▶ _Task instructions_: Extract, exactly as written, all lines of the material below from the line that includes "At the HSE06" through its last line.

━━ Data listing ━━

Simulation summary

Cs4AgAuBi2 (space group C2/m, monoclinic)
functional: HSE06 hybrid DFT
remark: doubtful: it includes the strain energy of another functional's geometry
formation energy referenced to the Cmcm phases of Cs2AuBi and Cs2AgBi: 1.873 meV atom⁻¹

amorphous phase of InGaZnO4 (270 K/ps quench), O atom (neighbours Ga at 1.84 Å (which has 5 O), Zn at 1.92 Å (4 O), In at 2.10 Å (5 O)), defect-free, quenched sample 3, 1 eV broadening, energy scale calibrated to ZnO's measured peak by r2SCAN with half a core hole (remark: not checked against measurements; a learned potential made the glass) => peak cross-section of the O K-edge absorption (1st of 3 peaks) 1.28 Mb, peak cross-section of the O K-edge absorption (2nd of 3 peaks) 0.72 Mb, peak cross-section of the O K-edge absorption (3rd of 3 peaks) 0.51 Mb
Computed values

According to r²SCAN, the alpha-cristobalite germanium dioxide (001) surface (P41212) (7.2 Å thin film) has a valence band maximum below the vacuum level of 8.33 eV.

At the PBEsol level, LaTiSb2 (P4/nmm) shows a formation enthalpy of -0.83 eV per atom.

At the PBEsol level, CdSe (Pmmn) shows a formation enthalpy of -0.49 eV per atom. In experiments on CdSe (α, P63mc), the formation enthalpy is -146.2 kJ/mol (298.15 K, vapour pressure).

According to HSE06, the Sc4PtNi2Au (10-10) surface (R-3m) (3.9 Å thin film) (remark: doubtful: it includes the strain energy of another functional's geometry) has a surface energy γ of 1.45 J/m².

At the r²SCAN level, a neutral Mn-site vacancy (VMn) in MnPd2Ga (P4/mmm) (supercell of 32 atoms) shows a near-Fermi-level density of states (DOS, window half-width ≈ 0.4 eV) of 0.398 states/eV per atom, a near-EF spin polarization of -26.88 %, a net magnetic moment of the simulation cell (spin only) of 32.18 Bohr magnetons and a maximum local spin moment of 4.285 Bohr magnetons.

At the PBEsol level, a neutral V-on-Nb antisite (site 2 of 2) in VNbO4 (Cm) (36-atom cell) shows a mean outward relaxation of the nearest neighbours around the defect of -0.020 Å and a largest displacement of a host atom of 0.130 Å.

At the HSE06 level, the BaGa2Al4 (110) surface (Cmmm) (8.6 Å thin film) shows a work function of 3.87 eV.

According to r²SCAN, the Au2In2Bi (100) surface (Cmc21) (8.6 Å thin film) has a near-Fermi-level density of states (DOS, window half-width ≈ 0.2 eV) of 0.354 states/eV per atom.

━━━

▶ _Solution below_:
At the HSE06 level, the BaGa2Al4 (110) surface (Cmmm) (8.6 Å thin film) shows a work function of 3.87 eV.

According to r²SCAN, the Au2In2Bi (100) surface (Cmc21) (8.6 Å thin film) has a near-Fermi-level density of states (DOS, window half-width ≈ 0.2 eV) of 0.354 states/eV per atom.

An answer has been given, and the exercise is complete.